**What is required:** Look at each line below and tally those holding "bulk"; answer with that figure and nothing else.

**Data for processing:**
# Properties predicted by machine learning (not calculations)

We ran ML-HSE06 on Mg2ScSbMoO8 in P212121 and found that its estimated energy gap is 3.2 eV.

When O vacancy in Ca3SiO5 in P4/nmm is calculated with ML-r²SCAN with HSE06 band edges (remark: further charges may be stable), the (+1/0) thermodynamic transition level above the valence band edge is 4.6 eV.

When monoclinic In₉GdLa₂O₁₈ in P2₁ is calculated with ML-r²SCAN+rVV10, the direction-averaged phonon thermal conductivity of the isotopically pure crystal at 300 K from the Boltzmann transport equation with r2SCAN is 4 W/m-K.

We ran ML-HSE06 on Hᵢ in rhombohedral copper gallium oxide in R3̄m (remark: further charges may be stable) and found that its (0/-1) thermodynamic transition level above the valence band edge is 2.1 eV.

We ran ML-r2SCAN on tetragonal ordered Ba₀.₅Ca₀.₅MgH₄ in I4̄ and found that its effective mass (holes) is 1.3 m_0.

We ran an ML model of a learned potential on amorphous silicon aluminum oxynitride (Al/(Si+Al) = 0.16, N/(N+O) = 0.37) and found that its density (d) is 2.7 g/cm^3.

We ran ML-r²SCAN with HSE06 band edges on AuGa deposited on Ge(111) (remark: this method failed a lab check) and found that its barrier height Φ_Bn is 0.7 eV.

When a (111̄)-oriented surface of monoclinic ZrCu₂Na₂S₄ in C2/m is calculated with ML-r2SCAN, the surface energy σ is 0.4 J/m2.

ML-estimated thermal expansion coefficient (FeMgO6Sn2): 8.0 10⁻⁶/K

Estimates, from a fitted model

# ML-estimated Young's modulus [gigapascals]; ML-estimated melting point [K]; ML-estimated linear expansion coefficient [10⁻⁶/K]
Ti₄.₉₁₂Si₂.₉₁₂Ga₀.₁₅₈₄In₀.₀₁₇₆: 234, 2282, 10.6
NaNi₀.₉₉V₀.₀₁As: 58, 1096, 24.9
Fe₂SrDy₂O₇: 192, 1960, 10.0
Bi₇Ag₃Cd₃Se₁₂S₃: 46.7, 992, 15.3
Sm2SrLa2O7: 147, 2348, 11.2
NbCrS₄: 78, 1417, 10.7
Nb₀.₉₂Ta₀.₀₈S₂: 80, 1573, 11.1
CuAlP₄N₄: 185, 1283, 6.7
Au0.05Ti0.95C0.91 (space group Fm-3m): 441, 3041, 8.5
Ta₀.₅₄Fe₀.₃₁₄₅Co₀.₀₅₅₅Al₀.₀₉: 258, 1928, 7.9
CeCo11Ni: 176, 1478, 10.8
Ta₀.₀₈V₀.₉₂C: 461, 2949, 8.2
Al0.73Mn0.27N: 268, 2102, 4.6
Sn₃Lu: 49.6, 1097, 17.6
ZrTiC₃Mo: 442, 2840, 7.3
Co2IrB4: 315, 1633, 8.3
Bi₅HfCe₃ (space group P6₃/mcm): 74, 1583, 14.6
TlSm₃Se: 81, 1687, 13.2
SrGaP: 83, 1402, 14.2
Rb₆.₈₆Na₀.₁₄Mn₁₂Sb₁₂: 37.7, 1140, 24.2
GaFe₃C: 242, 1382, 10.3
Ti₄Cu₃HgO₁₂: 232, 1611, 8.9
GeO: 74, 1023, 15.5
Fe₃.₉Ge₀.₁C₀.₈₆: 181, 1414, 7.1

# Machine-learning estimates for real and hypothetical materials (not first-principles results)

ML-r²SCAN+rVV10 predicts that orthorhombic Ca2Th4Zn5Ag5Pd2 (Pmmm, #47) has a shear modulus G of 28.3 GPa.

ML-HSE06 predicts that trigonal NaLiPuCl6 (P-31c, #163) has an electronic dielectric constant of 2.97.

Surrogate-model predictions for materials that may not exist (not first-principles results)

ScSn2 (space group P63/mmc, no. 194) by ML-DFT-r2SCAN -> F_vib(200 K) -9.6 meV atom⁻¹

compound; symmetry; functional; remark; result
GaNiSr; No. 129; ML-r²SCAN; probably metallic, and in good metals electrons carry most of the heat; minimum lattice thermal conductivity 0.479 W/(m K)
PbPd3; No. 221; ML-r²SCAN; -; Debye temperature 255 K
Output of a DFT surrogate for known or invented materials (not calculations).

The (221) surface of orthorhombic SrAlB3Se7 (space group Cmme, no. 67) (from the bulk band edges) was studied in ML-HSE06, where its ionization potential (IP) equals 6.04 eV.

# Predictions of a model fitted to DFT for materials that may not exist (not first-principles results)

We ran ML-DFT (r2SCAN) on Ca3YLu8 (space group P6/mmm) and found that its ρλ along the worst axis is 66 ×10⁻¹⁶ Ω m².
When Y2LiAlGe (space group Pmmn) is calculated with ML-DFT (r2SCAN), the ρλ along the worst axis is 51 ×10⁻¹⁶ Ω m².
We ran ML-DFT (r2SCAN) on Ac3Si5 (space group Cmcm) and found that its ρλ along the worst axis is 34.1 ×10⁻¹⁶ Ω m².
When Al4PdLiGa2 (space group R-3m) is calculated with ML-DFT (r2SCAN), the ρλ along the worst axis is 18.6 ×10⁻¹⁶ Ω m².
When LaRu2In2B (space group P4/mmm) is calculated with ML-DFT (r2SCAN), the ρλ along the worst axis is 34.5 ×10⁻¹⁶ Ω m².
We ran ML-DFT (r2SCAN) on YPd2Ga2 (space group I4/mmm) and found that its ρλ along the worst axis is 12.9 ×10⁻¹⁶ Ω m².
When URhC2 (space group P43) is calculated with ML-DFT (r2SCAN), the ρλ along the worst axis is 125 ×10⁻¹⁶ Ω m².
We ran ML-r2SCAN+rVV10 on Ba6InN (space group P6/mmm) and found that its ρλ along the worst axis is 74 ×10⁻¹⁶ Ω m².
When Ca2GaBiCe (space group P21/m) is calculated with ML-r2SCAN+rVV10, the ρλ along the worst axis is 203 ×10⁻¹⁶ Ω m².
We ran ML-DFT (r2SCAN) on Fe2InBi2 (space group P4/nmm) and found that its ρλ along the worst axis is 38.6 ×10⁻¹⁶ Ω m².
When Ca6In5Sn (space group Cmmm) is calculated with ML-DFT (r2SCAN), the ρλ along the worst axis is 18.2 ×10⁻¹⁶ Ω m².
We ran ML-DFT (r2SCAN) on FeCo5Ga2 (space group P4/mmm) and found that its ρλ along the worst axis is 13.6 ×10⁻¹⁶ Ω m².
We ran ML-DFT (r2SCAN) on Cr4Ni10MoPt6 (space group P3m1) and found that its ρλ along the worst axis is 36.2 ×10⁻¹⁶ Ω m².
When VFe6Ge (space group R-3m) is calculated with ML-DFT (r2SCAN), the ρλ along the worst axis is 15.1 ×10⁻¹⁶ Ω m².
We ran ML-DFT (r2SCAN) on YSc2Ta3Ga3C3 (space group Pmm2) and found that its ρλ along the worst axis is 84 ×10⁻¹⁶ Ω m².
We ran ML-DFT (r2SCAN) on Ca2Al3As2 (space group C2/m) and found that its ρλ along the worst axis is 55 ×10⁻¹⁶ Ω m².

# Machine-learning estimates (not first-principles results)

ML-r²SCAN+rVV10 run on W2TiCoS6 (P3m1, No. 156) finished: maximum atomic magnetic moment μ_max = 2.10 μ_B
ML-r²SCAN+U run on Ir3Na3K4Cs2F18 (I-4m2, No. 119) finished: maximum atomic magnetic moment μ_max = 0.95 μ_B
ML-r2SCAN run on Bi12Mn6Pb6BaCs5 (Pmmm, No. 47) finished: maximum atomic magnetic moment μ_max = 4.3 μ_B
ML-r²SCAN+U run on Lu4Si2Ni5GeO17 (P21/c) finished: maximum atomic magnetic moment μ_max = 1.67 μ_B
ML-HSE06 run on MnC2O4 (P21/c, No. 14) finished: maximum atomic magnetic moment μ_max = 4.3 μ_B
ML-r2SCAN run on MnGd6N12 (Pbcm, No. 57) finished: maximum atomic magnetic moment μ_max = 7.2 μ_B
ML-r2SCAN run on Ag2OsF7 (Pnma) finished: maximum atomic magnetic moment μ_max = 1.35 μ_B
ML-r2SCAN run on VMgO4 (C2/c, No. 15) finished: maximum atomic magnetic moment μ_max = 0.56 μ_B
ML-r²SCAN+U run on TiNi2O4 (Fd-3m, No. 227) finished: maximum atomic magnetic moment μ_max = 1.69 μ_B
ML-r2SCAN run on Mo4FeAs3 (I4/mcm) finished: maximum atomic magnetic moment μ_max = 2.86 μ_B
ML-r2SCAN run on NbMnCaN3 (Cc, No. 9) finished: maximum atomic magnetic moment μ_max = 3.72 μ_B
ML-HSE06 run on Sr3Re2O9 (R-3m) finished: maximum atomic magnetic moment μ_max = 0.42 μ_B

Output of a DFT surrogate (not simulated directly)

ML-PBEsol+U run on orthorhombic CaCuO2 (space group Cmmm) finished: static permittivity = 18.3
ML-r2SCAN+rVV10 with HSE06 band edges run on ML α-In2Se3 (octahedral In down)/Pd(111) (remark: this method failed a lab check) finished: electron barrier = -0.20 eV
ML-r2SCAN run on trigonal Sc2Rh5BeB2 (space group P321) finished: bulk modulus = 207 GPa
ML-r2SCAN run on crystalline MoV/a-HfSiO4 stack (remark: a learned potential made the glass; this method failed a lab check) finished: effective work function = 4.21 eV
# Values estimated by a neural network

| Formula | Method | Electron barrier [eV] |
|---|---|---|
| Cu3Au(111)/lithium chloride (110) (rock salt type) stack | ML-r2SCAN+rVV10 with HSE06 band edges | 4.08 |
| rhodium(111)/yttrium orthoaluminate (010) (orthorhombic perovskite type) stack | ML-r2SCAN+rVV10 with HSE06 band edges | 4.35 |
| Hf(0001) on KBr(001) (rock salt structure) | ML-r2SCAN+rVV10 with HSE06 band edges | 1.40 |
| Al3Sc(111) on BeO(10−10) (wurtzite structure) | ML-r2SCAN+rVV10 with HSE06 band edges | 4.77 |
| NiAl(110) on Ta2O5(111) (B-type pentoxide structure) | ML-r2SCAN+rVV10 with HSE06 band edges | 0.85 |
| niobium(110)/magnesium tungstate (−111) (wolframite type) stack | ML-r2SCAN+rVV10 with HSE06 band edges | 0.71 |
| iron(110)/zirconia(111) (baddeleyite structure) stack | ML-r2SCAN+rVV10 with HSE06 band edges | 1.27 |
| TiN(001) on PbWO4(101) (scheelite structure) | ML-r2SCAN+rVV10 with HSE06 band edges | 0.84 |
| tin(100)/SnO2-terminated barium stannate (001) (cubic perovskite type) stack | ML-r2SCAN+rVV10 with HSE06 band edges | -0.23 |
| platinum(111)/yttrium oxide (110) (bixbyite type) stack | ML-r2SCAN+rVV10 with HSE06 band edges | 3.10 |
| titanium nitride (001)/hafnium oxide (001) (tetragonal zirconia structure) stack | ML-r2SCAN+rVV10 with HSE06 band edges | 1.25 |
| vanadium(110)/yttrium oxyfluoride (0001) (rhombohedral oxyfluoride type) stack | ML-r2SCAN+rVV10 with HSE06 band edges | 2.23 |
| potassium(110)/calcium oxide (110) (rock salt type) stack | ML-r2SCAN+rVV10 with HSE06 band edges | 1.47 |
| Co(0001) on BaWO4(101) (scheelite structure) | ML-r2SCAN+rVV10 with HSE06 band edges | 2.47 |
| silver(001)/SrO-terminated strontium titanate (001) (cubic perovskite type) stack | ML-r2SCAN+rVV10 with HSE06 band edges | 1.35 |
| lithium(110)/aluminum phosphate (10−12) (berlinite type) stack | ML-r2SCAN+rVV10 with HSE06 band edges | 1.65 |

Learned estimates of DFT results

Ga4GeO8(001)/GaAs(100) heterointerface by ML-r2SCAN+rVV10 with HSE06 band edges → hole barrier from Ga4GeO8 into GaAs -3.6 eV
Fm-3m Cu(100) on Fd-3m LuIr2(111) by ML-r2SCAN+rVV10 (remark: this method failed a lab check) → work of separation (WoS) 3.7 J/m²
Ba3P14(010)/BaSe(100) heterointerface by ML-r2SCAN+rVV10 with HSE06 band edges → hole barrier from Ba3P14 into BaSe -0.2 eV
amorphous Si0.67Ti0.33O1.405N0.396 by ML-r2SCAN with HSE06's shift (remark: a learned potential made the glass; this method failed a lab check) → predicted Tauc gap 3.8 eV
Gd on InAlP2(110) by ML-DFT-r2SCAN → areal energy density of the interface -3.0 J/m²
Hf2Pt3Rh (R-3m, no. 166), neutral V_Pt center, Pt-rich by ML-DFT-r2SCAN → E_form 2.3 eV
BaLuO6RbTe (F-43m, no. 216), H_i center by ML-DFT-HSE06 (remark: further charges may be stable) → (+/0) CTL above the VBM 3.8 eV
Al2BeNbW17 (Pm, no. 6), (012) face by ML-DFT-r2SCAN → work function φ 4.5 eV
Pb(110) on a ZrH2(101) substrate by ML-r2SCAN+rVV10 (remark: this method failed a lab check) → work of separation (WoS) 1.2 J/m²
B2F3O3Sb (Cm, no. 8) by ML-r2SCAN+rVV10 → formation enthalpy -2.5 eV atom⁻¹
AlCa2O4 (I4/mmm, no. 139) by ML-r2SCAN+rVV10 → predicted Eg 0.0 eV
Co5RuSc4 (Ama2, no. 40) by ML-DFT-r2SCAN → modulus of rigidity (G) 46 GPa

Crystal; Symmetry; System; Theory; Median group speed of heat-conducting phonon modes [km s⁻¹]
tetragonal CdSiN2; I-42d, #122; temperature: 300 K; ML-r2SCAN meta-GGA; 3.71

# Approximate values from a learned model for real and hypothetical materials

When a (010) slab of monoclinic AlCsSeS in #9 (from the bulk band edges) is calculated with ML-hybrid DFT (HSE06), the valence band maximum below the vacuum level is 5.3 eV.
We ran ML-r2SCAN+rVV10 on CuAu(101) on Al2O3(11−20) (corundum structure) (remark: this method failed a lab check) and found that its reversible work per unit area to separate the interface into two free surfaces is 1.0 J/m2.
We ran ML-DFT (r2SCAN) on the (001) surface of Ag2ZnTiSe4 in I-4 and found that its γ_surf is 0.4 J/m2.
We ran ML-DFT (r2SCAN) on a (011̄) slab of triclinic potassium disulfate in #2 (from the bulk band edges) and found that its valence band maximum below the vacuum level is 7.4 eV.
When a (0001) slab of rhombohedral PuCe₃K₄Se₈ in #166 (from the bulk band edges) is calculated with ML-r2SCAN+rVV10, the valence band maximum below the vacuum level is 1.8 eV.
We ran ML-DFT (r2SCAN) on LaInO3 in P-3m1 (at 300 K) and found that its lattice thermal conductivity without isotope scattering is 7 W/m-K.
We ran ML-r2SCAN+rVV10 on Mg5Rh(CN2)6 in P31 and found that its predicted electronic band gap is 0.5 eV.
When tetragonal Co₅Ti₄Mg in #123 is calculated with ML-r2SCAN+rVV10, the formation energy per atom is -0.3 eV per atom.
We ran ML-r2SCAN+rVV10 with HSE06 band edges on the single-layer h-BN/As(011̄2) interface (remark: this method failed a lab check) and found that its n-type barrier height is 3.3 eV.
We ran ML-hybrid DFT (HSE06) on a (100) slab of monoclinic Ti₃Mg₂O₈ in #12 (from the bulk band edges) and found that its valence band maximum below the vacuum level is 6.8 eV.
We ran ML-r2SCAN+rVV10, quasi-harmonic to first order on tetragonal lithium gallium sulfide in #122 and found that its αV/3 at 300 K (r2SCAN) is 10 ×10⁻⁶ K⁻¹.
When monoclinic InSbTe₄ in #12 is calculated with ML-DFT (PBEsol), the formation energy per atom is -0.1 eV per atom.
Compound, Symmetry, System, Functional, Remark, Result
LaY4Zr5 intermetallic, "P4/mmm, #123", -, ML-r²SCAN, -, estimated bandgap energy 0.00 eV
GeBi2Te4, "R-3m, #166", "migration of the Ge vacancy, ion charge: 2, path: the easiest", ML-HSE06 on a learned potential's paths, -, activation barrier for hopping 1.57 eV
amorphous Hf0.53Zn0.4La0.07O1.57, -, -, ML-r2SCAN with HSE06's shift, a learned potential made the glass; this method failed a lab check, estimated Tauc optical gap 4.71 eV
Zr3Os3SiS2, "P-62m, #189", -, ML-PBEsol, -, formation energy -0.89 eV/atom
Estimates from a network trained on simulations for real and hypothetical materials (not first-principles results).

crystal & functional & remark & reversible work per unit area to separate the interface into two free surfaces [J/m^2] \\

**Solution below:** 6